#### [Your task]
After locating "Ni2Pd3O8 (I-43m)" in the listing below, copy that line and each one after it exactly, ending with the line that has "Ca2YMgTe4 (P2/m)".

----- Material for the task

Learned estimates of DFT results for known or invented materials.

ML-r2SCAN+rVV10 run on Sc5 Se6 Sr1 (C2/m) finished: plasma frequency = 3.9 eV
ML-DFT-r2SCAN run on Ni1 Pa1 (Cmcm) finished: plasma frequency = 4.7 eV
ML-DFT-r2SCAN run on Au1 Ba2 Ge3 Pd4 (P-4m2) finished: intraband plasma energy at the r2SCAN level = 4.2 eV
ML-DFT-r2SCAN run on Mn10Al3Sb3 (P-62m) finished: plasma frequency = 2.8 eV
ML-DFT-r2SCAN run on Al21 Fe3 Rh2 Ru4 (I222) finished: plasma frequency = 1.8 eV
ML-DFT-r2SCAN run on Ag1 Ga1 Mg1 Zn1 (C2/m) finished: plasma frequency = 6.9 eV
ML-DFT-r2SCAN run on Ni3 Pd1 Rh1 Ti3 (I4/mmm) finished: plasma frequency = 3.3 eV
ML-DFT-r2SCAN run on TiAl2CuNi4Pd4 (Cmcm) finished: plasma frequency = 3.5 eV
ML-DFT-r2SCAN run on Ca2La3Pd2 (P3m1) finished: plasma frequency = 1.9 eV
ML-DFT-r2SCAN run on Al2 Mg2 Si1 (Immm) finished: plasma frequency = 7.2 eV
ML-DFT-r2SCAN run on Ge3 H4 Sr2 Y1 (Cm) finished: plasma frequency = 2.6 eV
ML-DFT-r2SCAN run on Al33 Fe10 Pt3 Sc3 (P6_3/mmc) finished: plasma frequency = 1.7 eV
ML-DFT-r2SCAN run on Fe5 Nb4 O15 (P-3m1) finished: plasma frequency = 0.6 eV
ML-DFT-r2SCAN run on Au3 Ca4 Ga1 (Pmm2) finished: plasma frequency = 3.8 eV
ML-DFT-r2SCAN run on Co8 Ni23 Os1 (P4/mmm) finished: plasma frequency = 4.8 eV
ML-DFT-r2SCAN run on Cu6 Ge1 Zn1 (Pmm2) finished: plasma frequency = 7.2 eV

compound	symmetry	theory	result
Ga3Ir8Ti5	Pm-3m, no. 221	ML-PBEsol	magnetisation μ0M 0.06 T
Sc2Sn	P63/mmc	ML-r2SCAN	cohesive energy 4.4 eV per atom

Output of a DFT surrogate for real and hypothetical materials (not calculations)

Crystal & Symmetry & Theory & Elastic constant (C13) [GPa] \\
\hline
SrSnTeSe & Pmm2 & ML-r²SCAN+rVV10 & 28 \\
ZrGa₄V₂O₁₀ & P1, triclinic & ML-r²SCAN+U & 126 \\
LaCu₂ & Imma, orthorhombic & ML-r²SCAN & 59 \\
GdReB4 & Pbam & ML-r²SCAN & 114 \\
SrIrF₆ & R3̄, rhombohedral & ML-r²SCAN & 17 \\
FeIn2O & P4/nmm & ML-r²SCAN & 43 \\
MnCd₂GeBi₄O₁₂ & I4/mmm, tetragonal & ML-r²SCAN & 73 \\
TiTaO3F3 & R3 & ML-r²SCAN & 27 \\
AlTl₂CuCN₄ & P6₃mc, hexagonal & ML-r²SCAN+rVV10 & 32 \\
Hf₂Fe₄In₂N & I4/mmm, tetragonal & ML-r²SCAN & 98 \\
La6In4Ag2RuSe18 & P-1 & ML-r²SCAN+rVV10 & 38 \\
Hg₂SbO₂ & I4/mmm, tetragonal & ML-r²SCAN & 23 \\
PdSnS₄ & P2/m, monoclinic & ML-r²SCAN+rVV10 & 16 \\
SrNbAg₂Ni & I4̄m2, tetragonal & ML-r²SCAN & 61 \\
Mg2Mn3O8 & C2/m & ML-r²SCAN+U & 107 \\
SrY2In3GePt2 & Pmmn & ML-r²SCAN & 57 \\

ML-HSE06 gives CaNi2S4 (C2/c, #15) a predicted band gap of 1.4 eV.

ML-HSE06 predicts that Bi2ZnPdO6 (R3, #146) has a predicted band gap of 2.1 eV.

ML-HSE06 predicts that Ni5Al2Te4 (P-3m1, #164) has a predicted band gap of 0.0 eV.

ML-HSE06 gives RbLi2P (Pmmn, #59) a predicted band gap of 1.6 eV.

ML-HSE06 predicts that Ba2Ga2La2O (P63/mmc, #194) has a predicted band gap of 0.0 eV.

ML-GW (G0W0 from r²SCAN) gives Ag2CdSnSeS3 (Cm, #8) a predicted band gap of 1.1 eV.

ML-HSE06 gives Pt(SeH3)2(OH)Ag·H2O (P21/c, #14) a predicted band gap of 2.9 eV.

ML-HSE06 predicts that FrCsRb4F6 (P42/mnm, #136) has a predicted band gap of 6.8 eV.

ML-HSE06 predicts that La3Be4Co2Pd6Au3 (R-3m, #166) has a predicted band gap of 0.0 eV.

ML-HSE06 predicts that H8C8Br3ClO6 (P21/m, #11) has a predicted band gap of 3.4 eV.

ML-HSE06 gives LaGa4Am3O12 (C2, #5) a predicted band gap of 2.8 eV.

ML-HSE06 gives Na3In2CrO6 (C2/m) a predicted band gap of 3.8 eV.

ML-HSE06 gives Ag7TeF5 (Cmcm, #63) a predicted band gap of 0.5 eV.

ML-HSE06 gives uranyl sulfate (P-1, #2) a predicted band gap of 4.2 eV.

ML-HSE06 gives TlZnScCl6 (P-31c, #163) a predicted band gap of 4.5 eV.

ML-HSE06+D3 gives Cd2AsF (I41/amd, #141) a predicted band gap of 0.6 eV.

Properties predicted by machine learning (not calculations):

With ML-DFT (r2SCAN), we obtain for MgLu2ZnO5 (space group Pnma, #62) a stiffness coefficient c33 of 224 GPa.
Calculations on Hg3BeTe4 (space group Pmn21, #31) with ML-r2SCAN+rVV10 yield a stiffness coefficient c33 of 76 GPa.
With ML-DFT (r2SCAN), we obtain for Ti6Rh5Pt (space group Immm) a stiffness coefficient c33 of 287 GPa.
With ML-r2SCAN+U and HSE06, we obtain for Li2MnGeO4 (space group Pmn21) a stiffness coefficient c33 of 145 GPa.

Values estimated by a neural network for known or invented materials (not simulated directly).

* BaCdAsO (#164): ML-DFT-r2SCAN static relative permittivity 14.6
* CuInO(AsO4) (Pnma): ML-r²SCAN and HSE06 static relative permittivity 8.7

Estimates, from a fitted model

Caption: Na0.98Fe0.4Co0.6O2 unit cell. ML-estimated linear coefficient of thermal expansion: 9.7 10⁻⁶/K.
ML-r²SCAN predicts that IrY6Si2 (No. 189) has a plasma frequency of 1.96 eV.
ML-r2SCAN+rVV10 gives Zn3SnPd4Ba2 (No. 115) a plasma frequency of 4.08 eV.
ML-r²SCAN gives NiBaCa (No. 191) a plasma frequency of 2.18 eV.
ML-r²SCAN gives Sn2VSi (No. 63) a plasma frequency of 2.89 eV.
ML-r²SCAN predicts that TiCuSc2 (No. 123) has a plasma frequency of 2.88 eV.
ML-r²SCAN predicts that Yb3InN (Pm-3m) has a plasma frequency of 2.10 eV.
ML-r²SCAN predicts that HfOTiNi4As4 (No. 6) has a plasma frequency of 2.32 eV.
ML-r²SCAN predicts that Au12Pd2Sn2LaSr (No. 160) has a plasma frequency of 3.58 eV.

{"compound": "BaYAgTe2S(100)", "space_group": "No. 63", "system": "from the bulk band edges", "method": "ML-r2SCAN+rVV10", "VBM depth below vacuum [eV]": 4.44}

Pr3CsBr3 (Pnma)
functional: ML-HSE06 hybrid DFT
remark: 4f levels left out
estimated energy gap: 0.00 eV

Co3ZrO5 (Pca21)
functional: ML-HSE06 hybrid DFT
estimated energy gap: 3.26 eV

In5As3Se3 (P-1)
functional: ML-HSE06 hybrid DFT
estimated energy gap: 0.90 eV

Ca2Ni4N3As (P-4m2)
functional: ML-HSE06 hybrid DFT
estimated energy gap: 0.00 eV

CsMgAsP2Se2S4 (P-1)
functional: ML-HSE06 hybrid DFT
estimated energy gap: 2.89 eV

ZnSnSiO5 (Cmme)
functional: ML-HSE06 hybrid DFT
estimated energy gap: 4.10 eV

Cu2InGa8 (P2/m)
functional: ML-HSE06 hybrid DFT
estimated energy gap: 0.00 eV

C14H8Cu2 (P-3m1)
functional: ML-HSE06 hybrid DFT
estimated energy gap: 2.92 eV

SrSn2SbSe3S4 (P1)
functional: ML-HSE06 hybrid DFT
estimated energy gap: 0.98 eV

Ni2Pd3O8 (I-43m)
functional: ML-HSE06 hybrid DFT
estimated energy gap: 2.42 eV

HgHf6N4 (Cmcm)
functional: ML-HSE06 hybrid DFT
estimated energy gap: 0.00 eV

LiScIn4S8 (R3m)
functional: ML-HSE06 hybrid DFT
estimated energy gap: 1.80 eV

CsTl3Br4 (Cmmm)
functional: ML-HSE06 hybrid DFT
estimated energy gap: 3.15 eV

GdSc2O4 (Fd-3m)
functional: ML-HSE06 hybrid DFT
estimated energy gap: 0.00 eV

Ca2YMgTe4 (P2/m)
functional: ML-HSE06 hybrid DFT
estimated energy gap: 0.00 eV

ordered Ba0.2Ca0.8O (C2/m)
functional: ML-HSE06 hybrid DFT
estimated energy gap: 4.42 eV

LaRu2SiGe (I4mm)
functional: ML-HSE06 hybrid DFT
estimated energy gap: 0.00 eV

Ca9Te8Se3S5 (Pnnm)
functional: ML-HSE06 hybrid DFT
estimated energy gap: 0.93 eV

ZnSiAsP (Cc)
functional: ML-HSE06 hybrid DFT
estimated energy gap: 1.82 eV

Cs6AgI5 (P-3m1)
functional: ML-HSE06 with spin-orbit coupling
estimated energy gap: 3.15 eV

Ca4MgO5 (I4/m)
functional: ML-HSE06 hybrid DFT
estimated energy gap: 5.61 eV

Zn8Al15CrO32 (R-3m)
functional: ML-HSE06 hybrid DFT
estimated energy gap: 5.21 eV

Lu2Sc4Fe5Ir (Ibam)
functional: ML-HSE06 hybrid DFT
estimated energy gap: 0.00 eV

TlAsS2 (C2/c)
functional: ML-HSE06 hybrid DFT
estimated energy gap: 1.97 eV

----------

#### [Exercise solution]
Ni2Pd3O8 (I-43m)
functional: ML-HSE06 hybrid DFT
estimated energy gap: 2.42 eV

HgHf6N4 (Cmcm)
functional: ML-HSE06 hybrid DFT
estimated energy gap: 0.00 eV

LiScIn4S8 (R3m)
functional: ML-HSE06 hybrid DFT
estimated energy gap: 1.80 eV

CsTl3Br4 (Cmmm)
functional: ML-HSE06 hybrid DFT
estimated energy gap: 3.15 eV

GdSc2O4 (Fd-3m)
functional: ML-HSE06 hybrid DFT
estimated energy gap: 0.00 eV

Ca2YMgTe4 (P2/m)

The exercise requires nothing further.